▶ Task prompt
In the entries that follow, the first line to write out is the one containing "Within r2SCAN+D3(BJ), HfZrCl8", and the last is the one containing "equals 4.34 eV.". Reproduce that stretch exactly, with nothing before or after it.

▶ Provided records
-- Opening Marker --

Calculated properties

[PBEsol] K2Bi3Pb [R-3m] (remark: doubtful: the k-mesh, or the interpolation on it, may be too coarse): N(E) within ~0.4 eV of E_F = 0.378 states/eV per atom
[LDA] CdI2-type HfSe2, two-dimensional crystal, thickness of 4 layers: electron affinity = 5.4 eV
[r2SCAN] fluorite-type NbH2 [Fm-3m], neutral missing Nb atom, 48-site supercell, μ_Nb at the Nb-rich limit: defect formation energy = 1.4 eV
[r2SCAN] Ni5Pt3GeSi7 [Pm]: N(E) within ~0.4 eV of E_F = 0.295 states/eV per atom, E_mix (ref. Ni8GeSi7 and Pt8GeSi7, both Pm) = 5.710 meV atom⁻¹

Calculated properties

Within PBE+D3(BJ), a sheet of GeSSe (remark: doubtful) is found to have an ionization energy of 5.57 eV.

A freestanding sheet of GeBiSbSe$_4$ (two monolayers stacked with a 180° twist, selenium above bismuth) was studied in rev-vdW-DF2 (remark: doubtful), where its work function equals 4.78 eV.

Within PBE+D3(BJ), a freestanding sheet of indium(III) telluride (bilayer, parallel stacking, Te over Te) is found to have a density of states within about 0.2 eV of the Fermi level of 0.427 states/eV per atom and a binding energy of the two layers of 0.240 J/m².

Within r2SCAN+D3(BJ), HfZrCl8 (P-1) (2 + 2 superlattice) is found to have a volume of 27.1 Å³ per atom.

monoclinic AlGaPSb (Pm) (1/1 SL) was studied in DFT (PBE), where its bulk modulus equals 58 GPa.

Within RPBE, tetragonal NiAgCu$_2$ (I4/mmm) is found to have a density of states within about 0.4 eV of the Fermi level of 0.540 states/eV per atom.

tetragonal ordered Hf$_{0.5}$Zr$_{0.5}$O$_2$ (P$\bar{4}$m2) was studied in PW91, where its calculated band gap equals 4.34 eV.

Within PBE+D3(BJ), a freestanding sheet of CdSc$_2$Se$_4$ (parallel-stacked bilayer, Se on top of Sc) is found to have a calculated smallest direct gap of 1.427 eV.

-- Closing Marker --

▶ Output of the exercise
Within r2SCAN+D3(BJ), HfZrCl8 (P-1) (2 + 2 superlattice) is found to have a volume of 27.1 Å³ per atom.

monoclinic AlGaPSb (Pm) (1/1 SL) was studied in DFT (PBE), where its bulk modulus equals 58 GPa.

Within RPBE, tetragonal NiAgCu$_2$ (I4/mmm) is found to have a density of states within about 0.4 eV of the Fermi level of 0.540 states/eV per atom.

tetragonal ordered Hf$_{0.5}$Zr$_{0.5}$O$_2$ (P$\bar{4}$m2) was studied in PW91, where its calculated band gap equals 4.34 eV.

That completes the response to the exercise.